→ **YOUR INSTRUCTIONS**
Below are lines of data, and only some are wanted. Please repeat exactly those from the line that has "amorphous 63.7SnO₂-27.4In₂O₃-8.9ZrO₂ (mol%), ML-r²SCAN+rVV10, a" through the line that has "amorphous Sn49Al28Pb23 oxide, ML-r²SCAN+rVV10, a".

→ **THE INPUT**
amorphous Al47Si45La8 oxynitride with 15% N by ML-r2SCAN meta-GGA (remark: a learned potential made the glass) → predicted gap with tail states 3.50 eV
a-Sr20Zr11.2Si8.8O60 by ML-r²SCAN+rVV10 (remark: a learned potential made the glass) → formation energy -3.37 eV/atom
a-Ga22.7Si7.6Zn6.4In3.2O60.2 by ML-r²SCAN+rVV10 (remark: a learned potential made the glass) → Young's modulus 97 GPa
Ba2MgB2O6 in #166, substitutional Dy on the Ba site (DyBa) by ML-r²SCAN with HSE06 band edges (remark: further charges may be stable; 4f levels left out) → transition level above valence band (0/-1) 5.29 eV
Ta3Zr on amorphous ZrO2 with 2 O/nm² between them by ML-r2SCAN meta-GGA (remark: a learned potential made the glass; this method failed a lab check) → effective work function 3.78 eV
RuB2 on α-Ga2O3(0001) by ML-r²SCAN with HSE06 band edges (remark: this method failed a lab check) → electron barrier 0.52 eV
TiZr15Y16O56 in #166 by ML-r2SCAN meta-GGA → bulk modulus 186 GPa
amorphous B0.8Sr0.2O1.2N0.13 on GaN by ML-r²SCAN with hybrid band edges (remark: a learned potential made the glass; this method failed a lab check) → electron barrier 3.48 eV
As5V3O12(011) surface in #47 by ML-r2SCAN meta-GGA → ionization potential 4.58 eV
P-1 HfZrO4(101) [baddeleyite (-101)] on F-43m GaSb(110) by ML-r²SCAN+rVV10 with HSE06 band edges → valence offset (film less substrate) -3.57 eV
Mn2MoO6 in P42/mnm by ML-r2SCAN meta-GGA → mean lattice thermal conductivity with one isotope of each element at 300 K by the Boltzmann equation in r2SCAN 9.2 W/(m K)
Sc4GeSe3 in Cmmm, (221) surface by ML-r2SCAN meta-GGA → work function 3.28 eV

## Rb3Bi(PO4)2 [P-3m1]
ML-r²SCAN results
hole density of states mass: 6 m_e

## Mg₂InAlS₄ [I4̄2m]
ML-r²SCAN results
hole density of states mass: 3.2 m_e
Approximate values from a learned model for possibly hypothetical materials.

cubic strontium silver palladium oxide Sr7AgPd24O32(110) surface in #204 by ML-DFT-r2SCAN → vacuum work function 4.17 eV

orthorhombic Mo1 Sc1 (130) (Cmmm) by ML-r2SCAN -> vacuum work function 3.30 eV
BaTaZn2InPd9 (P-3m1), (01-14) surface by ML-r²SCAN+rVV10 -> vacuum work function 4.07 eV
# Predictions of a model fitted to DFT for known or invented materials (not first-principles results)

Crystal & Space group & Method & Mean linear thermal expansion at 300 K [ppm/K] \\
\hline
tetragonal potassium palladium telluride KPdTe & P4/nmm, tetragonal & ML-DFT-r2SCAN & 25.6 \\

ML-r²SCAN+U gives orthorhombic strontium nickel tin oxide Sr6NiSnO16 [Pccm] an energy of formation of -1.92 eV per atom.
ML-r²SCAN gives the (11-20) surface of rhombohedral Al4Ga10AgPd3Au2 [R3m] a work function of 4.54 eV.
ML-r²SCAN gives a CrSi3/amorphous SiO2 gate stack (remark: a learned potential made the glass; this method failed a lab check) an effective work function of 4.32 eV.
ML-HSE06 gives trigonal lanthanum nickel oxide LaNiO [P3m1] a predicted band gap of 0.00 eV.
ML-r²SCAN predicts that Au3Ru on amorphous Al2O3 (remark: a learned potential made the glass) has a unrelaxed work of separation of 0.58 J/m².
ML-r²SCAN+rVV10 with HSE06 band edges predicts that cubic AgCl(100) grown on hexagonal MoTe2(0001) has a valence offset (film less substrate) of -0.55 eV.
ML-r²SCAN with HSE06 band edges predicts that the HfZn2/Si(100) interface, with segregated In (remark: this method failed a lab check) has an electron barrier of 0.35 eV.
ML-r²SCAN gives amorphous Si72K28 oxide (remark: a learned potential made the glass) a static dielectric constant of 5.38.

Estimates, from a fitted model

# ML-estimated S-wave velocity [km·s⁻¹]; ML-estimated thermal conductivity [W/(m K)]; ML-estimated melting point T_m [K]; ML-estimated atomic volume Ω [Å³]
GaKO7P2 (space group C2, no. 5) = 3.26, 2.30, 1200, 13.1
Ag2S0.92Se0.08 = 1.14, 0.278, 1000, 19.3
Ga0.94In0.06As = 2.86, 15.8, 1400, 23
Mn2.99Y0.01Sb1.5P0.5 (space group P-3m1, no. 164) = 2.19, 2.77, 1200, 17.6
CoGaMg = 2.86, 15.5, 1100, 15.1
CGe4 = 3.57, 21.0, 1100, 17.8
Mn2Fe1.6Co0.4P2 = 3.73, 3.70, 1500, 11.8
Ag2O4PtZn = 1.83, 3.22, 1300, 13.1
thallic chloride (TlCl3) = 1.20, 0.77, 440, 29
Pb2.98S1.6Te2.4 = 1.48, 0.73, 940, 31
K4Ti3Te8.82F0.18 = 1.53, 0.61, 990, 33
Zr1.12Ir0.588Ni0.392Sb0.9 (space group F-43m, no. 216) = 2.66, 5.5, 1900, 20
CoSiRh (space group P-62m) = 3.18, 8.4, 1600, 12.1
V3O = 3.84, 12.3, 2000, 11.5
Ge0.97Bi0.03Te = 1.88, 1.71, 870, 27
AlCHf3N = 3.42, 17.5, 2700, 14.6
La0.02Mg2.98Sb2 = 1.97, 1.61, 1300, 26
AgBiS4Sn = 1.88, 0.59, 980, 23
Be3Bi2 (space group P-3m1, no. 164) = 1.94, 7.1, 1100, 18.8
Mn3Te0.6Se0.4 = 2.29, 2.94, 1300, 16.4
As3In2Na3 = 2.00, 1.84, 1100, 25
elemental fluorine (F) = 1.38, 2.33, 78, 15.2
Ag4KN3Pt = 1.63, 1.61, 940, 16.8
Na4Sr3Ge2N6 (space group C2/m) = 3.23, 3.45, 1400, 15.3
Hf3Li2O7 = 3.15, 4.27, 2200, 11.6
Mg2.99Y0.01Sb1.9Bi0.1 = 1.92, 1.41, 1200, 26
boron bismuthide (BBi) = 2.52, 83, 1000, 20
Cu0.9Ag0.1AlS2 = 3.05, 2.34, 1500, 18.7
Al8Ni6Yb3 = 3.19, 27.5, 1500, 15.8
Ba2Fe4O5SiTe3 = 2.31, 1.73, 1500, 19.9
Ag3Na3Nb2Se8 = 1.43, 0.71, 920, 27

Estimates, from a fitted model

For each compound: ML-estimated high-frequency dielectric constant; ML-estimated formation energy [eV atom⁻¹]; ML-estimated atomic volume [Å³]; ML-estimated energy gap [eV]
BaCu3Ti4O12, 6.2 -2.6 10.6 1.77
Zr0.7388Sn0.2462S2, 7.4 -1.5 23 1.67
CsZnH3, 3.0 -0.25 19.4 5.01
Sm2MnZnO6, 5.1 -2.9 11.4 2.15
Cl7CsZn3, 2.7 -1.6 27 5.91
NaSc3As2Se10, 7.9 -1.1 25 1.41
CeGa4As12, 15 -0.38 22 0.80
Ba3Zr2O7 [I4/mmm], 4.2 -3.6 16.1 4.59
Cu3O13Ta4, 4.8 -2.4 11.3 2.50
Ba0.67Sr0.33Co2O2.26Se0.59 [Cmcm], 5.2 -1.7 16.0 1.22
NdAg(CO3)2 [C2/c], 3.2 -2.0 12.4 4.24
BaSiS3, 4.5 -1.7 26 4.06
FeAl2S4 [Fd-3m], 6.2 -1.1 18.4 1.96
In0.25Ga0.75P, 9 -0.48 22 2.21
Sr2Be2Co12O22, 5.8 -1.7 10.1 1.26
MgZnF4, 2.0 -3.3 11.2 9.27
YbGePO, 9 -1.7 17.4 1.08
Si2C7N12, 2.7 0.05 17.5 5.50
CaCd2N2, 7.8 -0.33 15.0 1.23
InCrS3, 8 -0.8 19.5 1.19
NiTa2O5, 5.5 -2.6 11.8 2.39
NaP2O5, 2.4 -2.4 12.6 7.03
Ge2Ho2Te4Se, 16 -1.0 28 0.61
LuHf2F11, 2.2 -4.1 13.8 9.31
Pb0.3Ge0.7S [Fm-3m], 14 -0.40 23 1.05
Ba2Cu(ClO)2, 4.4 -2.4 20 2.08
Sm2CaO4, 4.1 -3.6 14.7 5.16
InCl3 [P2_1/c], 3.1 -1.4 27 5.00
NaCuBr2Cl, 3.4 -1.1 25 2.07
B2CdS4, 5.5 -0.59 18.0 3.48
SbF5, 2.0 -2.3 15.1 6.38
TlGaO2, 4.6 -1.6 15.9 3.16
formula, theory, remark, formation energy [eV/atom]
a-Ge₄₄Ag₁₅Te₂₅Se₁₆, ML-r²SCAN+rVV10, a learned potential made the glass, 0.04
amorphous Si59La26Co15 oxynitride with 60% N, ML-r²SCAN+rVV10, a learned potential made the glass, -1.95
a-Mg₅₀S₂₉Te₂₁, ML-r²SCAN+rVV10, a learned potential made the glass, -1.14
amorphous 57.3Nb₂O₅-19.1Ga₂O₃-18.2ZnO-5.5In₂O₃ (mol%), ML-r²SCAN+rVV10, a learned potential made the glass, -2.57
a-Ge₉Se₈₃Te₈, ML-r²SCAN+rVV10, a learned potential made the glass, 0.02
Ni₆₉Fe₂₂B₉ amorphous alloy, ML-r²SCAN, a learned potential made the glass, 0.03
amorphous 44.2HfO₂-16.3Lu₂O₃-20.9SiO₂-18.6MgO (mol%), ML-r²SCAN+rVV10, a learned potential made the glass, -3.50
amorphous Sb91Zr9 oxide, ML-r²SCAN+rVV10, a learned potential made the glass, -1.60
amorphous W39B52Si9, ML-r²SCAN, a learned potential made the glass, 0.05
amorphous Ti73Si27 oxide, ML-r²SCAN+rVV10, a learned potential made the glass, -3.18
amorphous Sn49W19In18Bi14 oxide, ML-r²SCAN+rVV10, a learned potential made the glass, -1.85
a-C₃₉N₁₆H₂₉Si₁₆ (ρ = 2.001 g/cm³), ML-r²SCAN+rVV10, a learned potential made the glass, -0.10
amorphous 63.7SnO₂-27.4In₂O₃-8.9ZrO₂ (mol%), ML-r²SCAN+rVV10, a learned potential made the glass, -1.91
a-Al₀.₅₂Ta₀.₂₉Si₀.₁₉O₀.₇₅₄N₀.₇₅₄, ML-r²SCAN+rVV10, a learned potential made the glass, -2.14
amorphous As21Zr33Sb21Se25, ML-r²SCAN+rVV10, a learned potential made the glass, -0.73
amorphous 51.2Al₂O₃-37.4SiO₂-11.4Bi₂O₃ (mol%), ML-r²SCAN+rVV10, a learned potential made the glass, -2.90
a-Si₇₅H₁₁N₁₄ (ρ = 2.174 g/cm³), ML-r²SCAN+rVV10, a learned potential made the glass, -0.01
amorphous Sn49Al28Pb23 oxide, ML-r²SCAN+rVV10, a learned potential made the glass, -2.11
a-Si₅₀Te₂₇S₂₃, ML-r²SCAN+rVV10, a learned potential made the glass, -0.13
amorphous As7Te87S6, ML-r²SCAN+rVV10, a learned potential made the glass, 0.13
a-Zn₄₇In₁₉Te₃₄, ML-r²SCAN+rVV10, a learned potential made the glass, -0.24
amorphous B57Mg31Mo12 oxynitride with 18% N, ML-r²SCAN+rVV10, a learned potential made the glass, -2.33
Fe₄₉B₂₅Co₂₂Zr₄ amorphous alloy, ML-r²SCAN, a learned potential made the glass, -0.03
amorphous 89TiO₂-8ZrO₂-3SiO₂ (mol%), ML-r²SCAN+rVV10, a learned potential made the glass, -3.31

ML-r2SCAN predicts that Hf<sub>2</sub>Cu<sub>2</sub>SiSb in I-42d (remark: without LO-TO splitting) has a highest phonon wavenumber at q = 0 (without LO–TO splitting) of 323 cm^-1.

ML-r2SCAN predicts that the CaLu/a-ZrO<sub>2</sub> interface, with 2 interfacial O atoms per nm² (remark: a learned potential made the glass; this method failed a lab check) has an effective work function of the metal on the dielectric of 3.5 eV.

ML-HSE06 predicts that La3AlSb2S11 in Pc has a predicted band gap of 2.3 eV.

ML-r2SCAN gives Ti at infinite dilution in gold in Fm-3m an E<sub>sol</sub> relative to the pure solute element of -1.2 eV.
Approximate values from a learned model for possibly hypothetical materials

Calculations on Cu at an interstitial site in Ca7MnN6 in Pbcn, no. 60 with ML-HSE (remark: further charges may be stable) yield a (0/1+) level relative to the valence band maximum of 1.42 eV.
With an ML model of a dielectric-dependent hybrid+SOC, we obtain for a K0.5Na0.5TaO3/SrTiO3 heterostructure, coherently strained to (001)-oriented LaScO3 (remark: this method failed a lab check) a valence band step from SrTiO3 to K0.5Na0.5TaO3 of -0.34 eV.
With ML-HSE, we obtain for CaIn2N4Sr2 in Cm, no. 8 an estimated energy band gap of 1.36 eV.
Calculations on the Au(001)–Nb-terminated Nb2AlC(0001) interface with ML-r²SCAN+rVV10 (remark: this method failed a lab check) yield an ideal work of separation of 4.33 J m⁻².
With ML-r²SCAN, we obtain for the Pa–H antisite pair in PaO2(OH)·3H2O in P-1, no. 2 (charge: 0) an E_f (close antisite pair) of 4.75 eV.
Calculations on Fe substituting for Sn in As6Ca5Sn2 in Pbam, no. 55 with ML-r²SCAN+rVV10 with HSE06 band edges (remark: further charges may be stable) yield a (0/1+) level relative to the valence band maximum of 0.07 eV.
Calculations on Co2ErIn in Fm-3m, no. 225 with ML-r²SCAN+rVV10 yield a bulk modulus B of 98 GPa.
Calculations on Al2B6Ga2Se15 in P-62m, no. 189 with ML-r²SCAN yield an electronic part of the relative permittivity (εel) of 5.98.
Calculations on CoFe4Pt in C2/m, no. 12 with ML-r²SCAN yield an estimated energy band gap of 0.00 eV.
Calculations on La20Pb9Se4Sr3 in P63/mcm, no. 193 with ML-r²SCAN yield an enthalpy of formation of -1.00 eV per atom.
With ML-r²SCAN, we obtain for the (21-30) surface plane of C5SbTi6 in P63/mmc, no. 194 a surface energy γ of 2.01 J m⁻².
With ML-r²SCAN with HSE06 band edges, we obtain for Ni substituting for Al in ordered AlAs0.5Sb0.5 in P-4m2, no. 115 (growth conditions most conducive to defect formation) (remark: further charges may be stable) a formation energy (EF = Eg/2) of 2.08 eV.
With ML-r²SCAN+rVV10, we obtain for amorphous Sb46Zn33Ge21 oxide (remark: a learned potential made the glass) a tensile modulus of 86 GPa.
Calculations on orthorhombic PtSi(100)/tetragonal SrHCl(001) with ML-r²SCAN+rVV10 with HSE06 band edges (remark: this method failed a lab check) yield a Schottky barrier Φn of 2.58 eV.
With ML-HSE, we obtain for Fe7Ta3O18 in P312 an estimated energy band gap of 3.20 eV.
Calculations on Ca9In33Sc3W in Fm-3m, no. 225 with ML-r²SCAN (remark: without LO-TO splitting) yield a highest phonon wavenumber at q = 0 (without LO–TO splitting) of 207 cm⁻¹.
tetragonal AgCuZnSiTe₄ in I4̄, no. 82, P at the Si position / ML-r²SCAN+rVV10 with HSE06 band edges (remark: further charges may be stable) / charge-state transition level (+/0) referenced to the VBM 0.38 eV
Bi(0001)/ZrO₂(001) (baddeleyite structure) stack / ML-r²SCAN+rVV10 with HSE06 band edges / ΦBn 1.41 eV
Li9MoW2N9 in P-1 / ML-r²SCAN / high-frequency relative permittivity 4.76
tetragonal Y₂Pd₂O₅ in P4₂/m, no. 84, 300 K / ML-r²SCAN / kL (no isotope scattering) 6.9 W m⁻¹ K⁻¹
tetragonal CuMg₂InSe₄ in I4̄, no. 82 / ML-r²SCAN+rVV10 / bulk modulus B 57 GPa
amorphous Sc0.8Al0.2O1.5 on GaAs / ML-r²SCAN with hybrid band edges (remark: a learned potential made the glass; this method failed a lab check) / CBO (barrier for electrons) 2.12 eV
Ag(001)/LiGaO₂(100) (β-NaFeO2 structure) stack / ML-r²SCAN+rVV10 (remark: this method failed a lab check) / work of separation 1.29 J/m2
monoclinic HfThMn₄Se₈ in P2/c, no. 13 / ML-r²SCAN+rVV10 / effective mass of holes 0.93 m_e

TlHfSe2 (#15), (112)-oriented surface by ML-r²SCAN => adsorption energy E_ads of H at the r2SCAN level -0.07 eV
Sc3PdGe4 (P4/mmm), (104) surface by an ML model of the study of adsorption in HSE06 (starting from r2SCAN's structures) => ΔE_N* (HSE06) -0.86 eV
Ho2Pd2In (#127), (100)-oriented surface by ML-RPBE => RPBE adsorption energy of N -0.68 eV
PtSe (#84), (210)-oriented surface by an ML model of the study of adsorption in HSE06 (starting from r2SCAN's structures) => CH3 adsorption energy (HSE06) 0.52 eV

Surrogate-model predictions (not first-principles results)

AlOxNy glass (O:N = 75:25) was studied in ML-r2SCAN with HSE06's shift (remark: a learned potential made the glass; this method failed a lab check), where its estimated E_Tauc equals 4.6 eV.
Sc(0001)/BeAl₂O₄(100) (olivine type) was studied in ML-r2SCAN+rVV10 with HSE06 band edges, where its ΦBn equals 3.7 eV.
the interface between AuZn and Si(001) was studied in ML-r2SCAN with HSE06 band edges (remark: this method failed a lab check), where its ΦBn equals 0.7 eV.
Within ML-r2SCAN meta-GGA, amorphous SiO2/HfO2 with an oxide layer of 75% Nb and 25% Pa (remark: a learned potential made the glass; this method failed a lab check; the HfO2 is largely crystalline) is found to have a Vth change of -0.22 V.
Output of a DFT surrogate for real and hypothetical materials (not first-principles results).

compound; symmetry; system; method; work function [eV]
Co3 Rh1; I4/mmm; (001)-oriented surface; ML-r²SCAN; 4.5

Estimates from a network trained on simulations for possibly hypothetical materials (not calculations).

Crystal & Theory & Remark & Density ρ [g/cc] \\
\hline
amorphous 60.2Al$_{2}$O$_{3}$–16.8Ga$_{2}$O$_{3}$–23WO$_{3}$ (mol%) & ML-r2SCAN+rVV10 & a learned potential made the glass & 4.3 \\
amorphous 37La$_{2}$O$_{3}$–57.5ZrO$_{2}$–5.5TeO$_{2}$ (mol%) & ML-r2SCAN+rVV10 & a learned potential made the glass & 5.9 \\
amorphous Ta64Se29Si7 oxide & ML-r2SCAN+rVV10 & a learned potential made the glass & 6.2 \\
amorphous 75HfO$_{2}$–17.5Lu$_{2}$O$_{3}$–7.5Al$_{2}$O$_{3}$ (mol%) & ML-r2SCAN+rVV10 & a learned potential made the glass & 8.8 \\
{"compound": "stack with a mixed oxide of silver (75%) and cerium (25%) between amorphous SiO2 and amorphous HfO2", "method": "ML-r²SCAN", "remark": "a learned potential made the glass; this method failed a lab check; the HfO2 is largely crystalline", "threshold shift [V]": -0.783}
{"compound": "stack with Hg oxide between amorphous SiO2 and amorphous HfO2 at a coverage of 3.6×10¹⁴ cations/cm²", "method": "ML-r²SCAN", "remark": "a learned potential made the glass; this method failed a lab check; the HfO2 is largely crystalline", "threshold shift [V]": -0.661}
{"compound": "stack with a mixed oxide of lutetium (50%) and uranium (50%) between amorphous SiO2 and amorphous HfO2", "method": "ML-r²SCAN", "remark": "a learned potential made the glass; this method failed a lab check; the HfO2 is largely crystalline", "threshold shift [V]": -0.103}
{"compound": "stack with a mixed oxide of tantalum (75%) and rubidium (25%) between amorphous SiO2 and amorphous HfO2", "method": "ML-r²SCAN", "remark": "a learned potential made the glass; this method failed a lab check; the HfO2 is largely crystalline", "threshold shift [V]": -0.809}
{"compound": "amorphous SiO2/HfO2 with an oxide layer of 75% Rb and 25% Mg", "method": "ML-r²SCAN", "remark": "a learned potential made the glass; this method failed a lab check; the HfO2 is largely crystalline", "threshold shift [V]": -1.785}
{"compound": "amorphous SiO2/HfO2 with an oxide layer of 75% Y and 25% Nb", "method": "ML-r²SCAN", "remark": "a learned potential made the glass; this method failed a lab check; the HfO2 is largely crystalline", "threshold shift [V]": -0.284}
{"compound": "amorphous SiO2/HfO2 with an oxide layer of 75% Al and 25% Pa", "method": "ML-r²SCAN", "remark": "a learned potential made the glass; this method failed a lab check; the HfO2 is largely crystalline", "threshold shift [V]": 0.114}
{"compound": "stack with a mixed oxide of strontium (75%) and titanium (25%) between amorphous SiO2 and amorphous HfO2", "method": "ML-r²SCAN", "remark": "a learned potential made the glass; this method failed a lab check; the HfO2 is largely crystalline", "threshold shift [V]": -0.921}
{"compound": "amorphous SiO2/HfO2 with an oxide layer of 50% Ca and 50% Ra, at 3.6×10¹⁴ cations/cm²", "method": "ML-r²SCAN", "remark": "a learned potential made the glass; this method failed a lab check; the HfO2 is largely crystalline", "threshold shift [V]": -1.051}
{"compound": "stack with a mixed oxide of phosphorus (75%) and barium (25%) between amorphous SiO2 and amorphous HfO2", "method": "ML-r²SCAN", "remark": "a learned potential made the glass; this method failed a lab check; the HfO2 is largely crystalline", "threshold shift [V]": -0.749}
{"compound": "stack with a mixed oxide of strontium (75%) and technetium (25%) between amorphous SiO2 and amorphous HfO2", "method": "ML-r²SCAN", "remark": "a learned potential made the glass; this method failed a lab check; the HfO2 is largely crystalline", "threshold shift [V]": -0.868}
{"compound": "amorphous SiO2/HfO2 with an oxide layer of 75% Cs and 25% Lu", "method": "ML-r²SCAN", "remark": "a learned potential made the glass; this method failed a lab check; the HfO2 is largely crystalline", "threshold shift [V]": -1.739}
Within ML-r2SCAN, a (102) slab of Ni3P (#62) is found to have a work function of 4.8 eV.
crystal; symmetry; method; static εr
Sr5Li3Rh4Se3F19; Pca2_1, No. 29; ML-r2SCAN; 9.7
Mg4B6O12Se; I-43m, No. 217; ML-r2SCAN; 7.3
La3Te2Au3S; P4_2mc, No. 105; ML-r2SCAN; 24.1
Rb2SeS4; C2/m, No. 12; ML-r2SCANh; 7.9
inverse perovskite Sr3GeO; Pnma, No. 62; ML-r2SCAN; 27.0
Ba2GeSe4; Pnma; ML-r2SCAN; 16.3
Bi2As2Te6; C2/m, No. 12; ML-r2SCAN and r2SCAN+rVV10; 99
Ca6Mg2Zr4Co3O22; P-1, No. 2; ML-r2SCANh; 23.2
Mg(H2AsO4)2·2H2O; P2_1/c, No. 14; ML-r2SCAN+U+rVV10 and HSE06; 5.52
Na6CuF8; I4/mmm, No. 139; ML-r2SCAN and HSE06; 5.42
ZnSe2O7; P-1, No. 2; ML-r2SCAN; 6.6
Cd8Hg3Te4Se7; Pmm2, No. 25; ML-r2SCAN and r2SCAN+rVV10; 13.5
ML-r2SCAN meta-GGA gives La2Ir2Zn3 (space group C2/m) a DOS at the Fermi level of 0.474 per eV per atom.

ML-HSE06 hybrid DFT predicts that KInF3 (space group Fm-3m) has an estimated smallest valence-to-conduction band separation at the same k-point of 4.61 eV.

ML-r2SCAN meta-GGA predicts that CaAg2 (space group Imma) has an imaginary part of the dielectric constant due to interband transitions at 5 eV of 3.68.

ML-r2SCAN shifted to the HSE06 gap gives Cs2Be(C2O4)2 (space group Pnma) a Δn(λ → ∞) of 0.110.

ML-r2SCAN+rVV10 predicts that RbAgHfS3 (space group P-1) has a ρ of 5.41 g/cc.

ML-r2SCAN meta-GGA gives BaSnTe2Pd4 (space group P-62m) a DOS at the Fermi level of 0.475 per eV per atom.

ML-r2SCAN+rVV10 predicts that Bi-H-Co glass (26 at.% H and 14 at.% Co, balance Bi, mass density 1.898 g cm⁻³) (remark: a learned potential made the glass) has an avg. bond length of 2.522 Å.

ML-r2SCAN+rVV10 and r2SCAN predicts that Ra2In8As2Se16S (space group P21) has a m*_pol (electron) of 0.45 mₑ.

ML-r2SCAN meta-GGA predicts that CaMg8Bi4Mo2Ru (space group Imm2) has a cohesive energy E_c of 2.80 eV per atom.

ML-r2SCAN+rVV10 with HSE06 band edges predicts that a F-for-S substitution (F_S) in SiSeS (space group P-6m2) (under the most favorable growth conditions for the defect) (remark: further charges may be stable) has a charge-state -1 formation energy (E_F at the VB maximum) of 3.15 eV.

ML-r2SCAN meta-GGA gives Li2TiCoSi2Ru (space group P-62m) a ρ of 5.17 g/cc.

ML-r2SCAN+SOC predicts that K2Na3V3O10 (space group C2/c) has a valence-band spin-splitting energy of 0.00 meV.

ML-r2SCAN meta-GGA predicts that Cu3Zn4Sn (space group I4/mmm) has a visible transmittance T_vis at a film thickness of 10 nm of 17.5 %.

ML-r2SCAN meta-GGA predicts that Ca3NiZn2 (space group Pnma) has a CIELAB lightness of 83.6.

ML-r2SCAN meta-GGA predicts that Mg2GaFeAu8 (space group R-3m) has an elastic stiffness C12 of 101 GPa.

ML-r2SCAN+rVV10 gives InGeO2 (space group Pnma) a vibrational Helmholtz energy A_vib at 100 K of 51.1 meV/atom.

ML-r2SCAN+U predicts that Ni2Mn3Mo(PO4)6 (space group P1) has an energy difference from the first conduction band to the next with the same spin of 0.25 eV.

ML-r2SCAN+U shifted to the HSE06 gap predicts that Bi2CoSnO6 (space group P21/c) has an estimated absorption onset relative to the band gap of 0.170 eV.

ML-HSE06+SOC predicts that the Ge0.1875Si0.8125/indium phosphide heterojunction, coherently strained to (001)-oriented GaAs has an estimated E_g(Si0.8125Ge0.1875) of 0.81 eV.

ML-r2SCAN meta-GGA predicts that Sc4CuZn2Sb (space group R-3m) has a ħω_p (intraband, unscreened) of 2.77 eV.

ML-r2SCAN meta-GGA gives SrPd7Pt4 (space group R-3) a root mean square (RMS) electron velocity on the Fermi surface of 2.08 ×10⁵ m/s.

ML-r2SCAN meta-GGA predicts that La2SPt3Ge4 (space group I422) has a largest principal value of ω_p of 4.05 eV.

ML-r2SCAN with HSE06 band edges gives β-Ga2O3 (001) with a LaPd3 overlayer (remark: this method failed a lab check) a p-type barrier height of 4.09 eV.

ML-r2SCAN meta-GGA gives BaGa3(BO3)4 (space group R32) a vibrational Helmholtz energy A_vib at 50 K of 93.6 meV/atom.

→ **SOLUTION TO THIS PROBLEM**
amorphous 63.7SnO₂-27.4In₂O₃-8.9ZrO₂ (mol%), ML-r²SCAN+rVV10, a learned potential made the glass, -1.91
a-Al₀.₅₂Ta₀.₂₉Si₀.₁₉O₀.₇₅₄N₀.₇₅₄, ML-r²SCAN+rVV10, a learned potential made the glass, -2.14
amorphous As21Zr33Sb21Se25, ML-r²SCAN+rVV10, a learned potential made the glass, -0.73
amorphous 51.2Al₂O₃-37.4SiO₂-11.4Bi₂O₃ (mol%), ML-r²SCAN+rVV10, a learned potential made the glass, -2.90
a-Si₇₅H₁₁N₁₄ (ρ = 2.174 g/cm³), ML-r²SCAN+rVV10, a learned potential made the glass, -0.01
amorphous Sn49Al28Pb23 oxide, ML-r²SCAN+rVV10, a learned potential made the glass, -2.11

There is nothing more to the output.